▶ [Aim of the exercise] The required output is every entry, printed exactly as written.

[Records from a data source]
Computed values

CoAl in R-3m, no. 166 by PBE => DOS near EF (about ±0.2 eV) 0.863 states/eV per atom, average vF 2.622 10⁵ m/s, spin polarization P close to the Fermi level -43.53 %, largest atomic spin magnetic moment 1.409 Bohr magnetons
K2Na2OCl2 in I4/mmm, no. 139 by r2SCAN => volume per atom 26.3 Å3/atom
InGaSe2 in P-3m1, no. 164, Ga-site Zn (Zn_Ga), -1.2% biaxial strain in the (0001) plane, 1/8 doping by PBE+D3(BJ) (remark: doubtful) => substitution energy 0.63 eV
TaMoSe4, Se-site Cl (Cl_Se) (next to 1 Mo and 2 Ta) in a sheet, 1 out of 24 by optB88-vdW => DOS near EF (about ±0.4 eV) 0.444 states/eV per atom
BiSbTe3 in R3m, no. 160, two-dimensional crystal, 2-layer-thick film by PBEsol+D3(BJ) => energy of cleavage 0.80 J m-2
alpha-cristobalite SiO2 in P41212, neutral H interstitial, 24-atom cell by PBE => total spin moment ms of the cell 1 Bohr magnetons, largest atomic spin magnetic moment 0.380 Bohr magnetons
AlWMo in I4mm, (100) surface, 8.1 Å film by optB88-vdW => work function φ 3.88 eV
orthorhombic BaF2 in Pnma, (010) surface, 6.2 Å film by PBEsol => E_vac − E_VBM 6.30 eV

▶ [Answer below]
Computed values

CoAl in R-3m, no. 166 by PBE => DOS near EF (about ±0.2 eV) 0.863 states/eV per atom, average vF 2.622 10⁵ m/s, spin polarization P close to the Fermi level -43.53 %, largest atomic spin magnetic moment 1.409 Bohr magnetons
K2Na2OCl2 in I4/mmm, no. 139 by r2SCAN => volume per atom 26.3 Å3/atom
InGaSe2 in P-3m1, no. 164, Ga-site Zn (Zn_Ga), -1.2% biaxial strain in the (0001) plane, 1/8 doping by PBE+D3(BJ) (remark: doubtful) => substitution energy 0.63 eV
TaMoSe4, Se-site Cl (Cl_Se) (next to 1 Mo and 2 Ta) in a sheet, 1 out of 24 by optB88-vdW => DOS near EF (about ±0.4 eV) 0.444 states/eV per atom
BiSbTe3 in R3m, no. 160, two-dimensional crystal, 2-layer-thick film by PBEsol+D3(BJ) => energy of cleavage 0.80 J m-2
alpha-cristobalite SiO2 in P41212, neutral H interstitial, 24-atom cell by PBE => total spin moment ms of the cell 1 Bohr magnetons, largest atomic spin magnetic moment 0.380 Bohr magnetons
AlWMo in I4mm, (100) surface, 8.1 Å film by optB88-vdW => work function φ 3.88 eV
orthorhombic BaF2 in Pnma, (010) surface, 6.2 Å film by PBEsol => E_vac − E_VBM 6.30 eV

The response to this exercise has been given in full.